_Requirement_
Below are the records; count the lines in which "r²SCAN" occurs and report only that number.

_Exercise material_
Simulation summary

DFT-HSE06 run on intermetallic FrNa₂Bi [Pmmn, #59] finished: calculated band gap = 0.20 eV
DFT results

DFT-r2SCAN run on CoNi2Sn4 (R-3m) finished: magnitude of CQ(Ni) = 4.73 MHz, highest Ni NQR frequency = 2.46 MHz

---

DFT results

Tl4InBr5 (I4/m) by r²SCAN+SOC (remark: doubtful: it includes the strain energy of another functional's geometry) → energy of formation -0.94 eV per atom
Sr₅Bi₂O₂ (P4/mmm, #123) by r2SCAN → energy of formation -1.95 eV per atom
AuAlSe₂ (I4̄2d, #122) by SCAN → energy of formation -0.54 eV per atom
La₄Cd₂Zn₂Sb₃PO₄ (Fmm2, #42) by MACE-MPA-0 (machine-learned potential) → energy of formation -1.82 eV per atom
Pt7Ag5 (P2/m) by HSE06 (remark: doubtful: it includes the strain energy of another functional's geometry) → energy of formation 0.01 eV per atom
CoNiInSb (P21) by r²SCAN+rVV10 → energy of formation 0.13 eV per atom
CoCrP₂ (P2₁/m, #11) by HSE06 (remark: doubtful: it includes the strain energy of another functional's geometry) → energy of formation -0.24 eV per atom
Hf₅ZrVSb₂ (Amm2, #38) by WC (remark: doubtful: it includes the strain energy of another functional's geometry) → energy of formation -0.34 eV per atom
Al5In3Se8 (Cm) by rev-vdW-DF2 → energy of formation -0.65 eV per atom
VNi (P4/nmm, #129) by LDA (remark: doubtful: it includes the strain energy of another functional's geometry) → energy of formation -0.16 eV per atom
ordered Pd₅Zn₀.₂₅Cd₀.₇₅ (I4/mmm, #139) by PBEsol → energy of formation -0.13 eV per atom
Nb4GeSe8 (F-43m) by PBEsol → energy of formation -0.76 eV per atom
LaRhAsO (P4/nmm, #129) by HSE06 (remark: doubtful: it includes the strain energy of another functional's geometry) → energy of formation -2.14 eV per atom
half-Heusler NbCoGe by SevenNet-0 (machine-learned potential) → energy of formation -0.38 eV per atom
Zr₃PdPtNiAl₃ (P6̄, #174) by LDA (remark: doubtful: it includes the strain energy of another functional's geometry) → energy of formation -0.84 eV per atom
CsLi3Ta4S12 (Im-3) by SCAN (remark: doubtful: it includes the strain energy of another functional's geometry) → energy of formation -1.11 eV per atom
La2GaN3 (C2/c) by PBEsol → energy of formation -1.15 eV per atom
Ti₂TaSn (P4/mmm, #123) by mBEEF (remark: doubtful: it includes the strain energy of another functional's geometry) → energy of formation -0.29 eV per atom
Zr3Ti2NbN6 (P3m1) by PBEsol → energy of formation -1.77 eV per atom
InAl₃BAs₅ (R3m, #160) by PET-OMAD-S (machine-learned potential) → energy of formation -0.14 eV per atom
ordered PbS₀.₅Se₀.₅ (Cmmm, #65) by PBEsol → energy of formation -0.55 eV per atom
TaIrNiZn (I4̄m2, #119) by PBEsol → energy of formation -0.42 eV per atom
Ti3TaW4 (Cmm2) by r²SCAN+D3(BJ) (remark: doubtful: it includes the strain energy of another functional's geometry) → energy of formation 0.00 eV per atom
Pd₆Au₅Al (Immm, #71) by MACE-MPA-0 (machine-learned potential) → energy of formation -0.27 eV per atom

_Written response_
3